◆ Task prompt ◆
Working from the entries below, count every line that includes the word "shows". Return the figure alone.
━━ Exercise inputs
First-principles data

At the SOGGA level, the (001) surface of Pt4In [Imma] (6.9 Å film) shows a work function of 4.70 eV.
According to DFT (r2SCAN), a Ca2W2N5(001) slab [C2/m] (t_film = 11.4 Å) has a work function of 2.70 eV.
According to MS-B86bl, a Pd2SnP(100) slab [Pnma] (t_film = 13.8 Å) has a work function of 4.26 eV.
At the r2SCAN+SOC level, an IrGaGe2(110) slab [Cmcm] (t_film = 3.6 Å) shows a work function of 4.49 eV.
At the hybrid DFT (HSE06) level, a (010) film of Hf3Pt2PdZnIn2 (about 13 Å thick ({10-10} on the underlying hexagonal axes)) shows a work function of 4.30 eV.
At the vdW-DF-cx level, a sheet of WReS4 [Pmmn] (2 layers) shows a work function of 4.31 eV.
According to r2SCAN+SOC, a ZrAuCu(11-20) slab [P-6m2] (t_film = 13.4 Å) has a work function of 4.33 eV.
At the hybrid DFT (HSE06) level, a MnRhCoGa(110) slab [F-43m] (t_film = 4.1 Å) (remark: doubtful) shows a work function of 4.57 eV.
At the hybrid DFT (HSE06) level, a RuAl2(001) slab [I4/mmm] (t_film = 12.6 Å) (remark: doubtful) shows a work function of 2.70 eV.
According to DFT (PBEsol), the (11-20) surface of Nb2V2CN3 [P3m1] (7.2 Å film) has a work function of 3.92 eV.
According to WC, the (11-20) surface of Cs3RbNa2As2 [P3m1] (8.1 Å film) (remark: doubtful) has a work function of 1.33 eV.
According to DFT (LDA), a film with its surfaces parallel to the (001) planes of CaCo4Sn6 (around 9 Å in thickness, indices relative to the ordered structure's axes) has a work function of 4.85 eV.
At the r2SCAN+SOC level, a Sc2SiTe(10-10) slab [R-3m] (t_film = 6.8 Å) shows a work function of 3.10 eV.
According to DFT (PBEsol), the (11-20) surface of NiAs-type CoSb [P63/mmc] (7.6 Å film) has a work function of 4.77 eV.
According to DFT (PBEsol), a Fe5CoNi4(110) slab [P4/mmm] (t_film = 7.0 Å) has a work function of 4.77 eV.
According to hybrid DFT (HSE06), an Y2CoAg(110) slab [P4/mmm] (t_film = 4.7 Å) (remark: doubtful) has a work function of 2.94 eV.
━━━━
◆ Answer ◆
7